→ Work required:
With the records below as your source, retype each line exactly from the top down to the line that contains "hexagonal TaSiC2 (11-20)", and include that line.

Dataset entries

First-principles data

hexagonal TaSiC2 (11-20) surface (space group P63mc, hexagonal), 6.4 Å film / PBE / electronic DOS in a window of about ±0.2 eV centered on the Fermi energy 0.258 states/eV per atom
tetragonal WGeSi (100) surface (space group I4mm, tetragonal), 4.9 Å film / optB86b-vdW / electronic DOS in a window of about ±0.2 eV centered on the Fermi energy 0.477 states/eV per atom
monoclinic GaAl5 (100) surface (space group C2/m, monoclinic), 6.0 Å film / PBE (remark: doubtful: the k-mesh, or the interpolation on it, may be too coarse) / electronic DOS in a window of about ±0.2 eV centered on the Fermi energy 0.413 states/eV per atom
face-centered cubic Sn (001) surface, 9.5 Å film / r²SCAN / electronic DOS in a window of about ±0.2 eV centered on the Fermi energy 0.465 states/eV per atom
rhombohedral CoCu (11-20) surface (space group R-3m, rhombohedral), 7.5 Å film / r²SCAN / electronic DOS in a window of about ±0.2 eV centered on the Fermi energy 0.622 states/eV per atom / spin polarization near the Fermi level -47.57 % / maximum local spin moment 2.023 μ_B
MoSi2-type Ti2Zn (110) surface, 8.5 Å film / PBE / electronic DOS in a window of about ±0.2 eV centered on the Fermi energy 1.658 states/eV per atom
orthorhombic SnPb2SiCGe3 (space group Amm2, orthorhombic) / r²SCAN / electronic DOS in a window of about ±0.2 eV centered on the Fermi energy 0.113 states/eV per atom
fluorite-type PtAl2 / PW91 / electronic DOS in a window of about ±0.2 eV centered on the Fermi energy 0.393 states/eV per atom / average electron speed at the Fermi level 9.919 10⁵ m/s
orthorhombic CoNiGeSi (010) surface (space group Pmn21, orthorhombic), 10.5 Å film / PBEsol / electronic DOS in a window of about ±0.2 eV centered on the Fermi energy 0.680 states/eV per atom
Nb3S4 (space group P63/m), (0001) surface, 8.4 Å film / r²SCAN / electronic DOS in a window of about ±0.2 eV centered on the Fermi energy 0.628 states/eV per atom
orthorhombic Ni2CuSn (010) surface (space group Ama2, orthorhombic), 9.2 Å film / PBEsol / electronic DOS in a window of about ±0.2 eV centered on the Fermi energy 0.722 states/eV per atom
monoclinic ordered NiGe0.5Si0.5 (010) surface (space group P21/m, monoclinic), 3.4 Å film / PBEsol (remark: doubtful) / electronic DOS in a window of about ±0.2 eV centered on the Fermi energy 0.322 states/eV per atom
trigonal PdNiSi (11-20) surface (space group P3m1, trigonal), 4.0 Å film / LDA / electronic DOS in a window of about ±0.2 eV centered on the Fermi energy 0.843 states/eV per atom
CeIr2P2 (space group P4/nmm) / rev-vdW-DF2 / electronic DOS in a window of about ±0.2 eV centered on the Fermi energy 0.856 states/eV per atom
AlB2-type ScB2 (11-20) surface, 9.4 Å film / AM05 (remark: doubtful) / electronic DOS in a window of about ±0.2 eV centered on the Fermi energy 0.433 states/eV per atom
monoclinic NiCu5 (100) surface (space group C2/m, monoclinic), 12.2 Å film / PBE / electronic DOS in a window of about ±0.2 eV centered on the Fermi energy 0.456 states/eV per atom
orthorhombic TiRuO4 (010) surface (space group Cmmm, orthorhombic), 13.3 Å film / r²SCAN / electronic DOS in a window of about ±0.2 eV centered on the Fermi energy 0.315 states/eV per atom / spin polarization near the Fermi level -89.76 % / maximum local spin moment 1.132 μ_B
tetragonal Pt2Si (101) surface (space group I4/mmm, tetragonal), 9.9 Å film / PBE / electronic DOS in a window of about ±0.2 eV centered on the Fermi energy 0.311 states/eV per atom
Al3Ni2 (space group R-3m) / AM05 / electronic DOS in a window of about ±0.2 eV centered on the Fermi energy 0.393 states/eV per atom
hexagonal ordered Sn0.5Ge0.5 (space group P63/mmc, hexagonal) / PBE+D3 / electronic DOS in a window of about ±0.2 eV centered on the Fermi energy 0.497 states/eV per atom
tetragonal HfSiTe (100) surface (space group P4/nmm, tetragonal), 7.3 Å film / r²SCAN (remark: doubtful) / electronic DOS in a window of about ±0.2 eV centered on the Fermi energy 0.304 states/eV per atom
orthorhombic CrB4 (110) surface (space group Immm, orthorhombic), 9.7 Å film / LDA (remark: doubtful) / electronic DOS in a window of about ±0.2 eV centered on the Fermi energy 0.326 states/eV per atom
hexagonal Ge (0001) surface (space group P63/mmc, hexagonal), 7.4 Å film / PBEsol / electronic DOS in a window of about ±0.2 eV centered on the Fermi energy 0.481 states/eV per atom
γ-TiAl (space group P4/mmm) / r²SCAN / electronic DOS in a window of about ±0.2 eV centered on the Fermi energy 0.785 states/eV per atom / average electron speed at the Fermi level 4.134 10⁵ m/s
ThCr2Si2-type BaPd2As2 (100) surface, 6.7 Å film / PBEsol / electronic DOS in a window of about ±0.2 eV centered on the Fermi energy 0.551 states/eV per atom
hexagonal TaNbCP (space group P-6m2, hexagonal) / PBEsol / electronic DOS in a window of about ±0.2 eV centered on the Fermi energy 0.494 states/eV per atom / average electron speed at the Fermi level 4.975 10⁵ m/s / modulus of rigidity (Hill average) 48.72 GPa / E_VRH 134.6 GPa / c11 245.3 GPa / c12 222.8 GPa
tetragonal TaVC2 (110) surface (space group P4/mmm, tetragonal), 6.5 Å film / revPBE+SOC / electronic DOS in a window of about ±0.2 eV centered on the Fermi energy 0.620 states/eV per atom
ordered W0.5Mo0.5Si2, film, in (100) orientation,, about 8 Å thick ({001} on the underlying tetragonal axes), with Ge for the outermost Si / LDA / electronic DOS in a window of about ±0.2 eV centered on the Fermi energy 0.581 states/eV per atom
WAl2 (space group Cmmm), (100) surface, 5.5 Å film / optB88-vdW / electronic DOS in a window of about ±0.2 eV centered on the Fermi energy 0.779 states/eV per atom
face-centered cubic Rh / PW91 / electronic DOS in a window of about ±0.2 eV centered on the Fermi energy 1.369 states/eV per atom / average electron speed at the Fermi level 5.883 10⁵ m/s
monoclinic Zr2S2SeTe (space group Pm, monoclinic), 2D sheet, 1 layer / PBE+D3(BJ) (remark: doubtful) / electronic DOS in a window of about ±0.2 eV centered on the Fermi energy 0.128 states/eV per atom
rhombohedral GeIn2Te4 (space group R-3m, rhombohedral), 2D sheet, 1 layer / r²SCAN+rVV10 / electronic DOS in a window of about ±0.2 eV centered on the Fermi energy 0.196 states/eV per atom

→ Solution for this task:
First-principles data

hexagonal TaSiC2 (11-20) surface (space group P63mc, hexagonal), 6.4 Å film / PBE / electronic DOS in a window of about ±0.2 eV centered on the Fermi energy 0.258 states/eV per atom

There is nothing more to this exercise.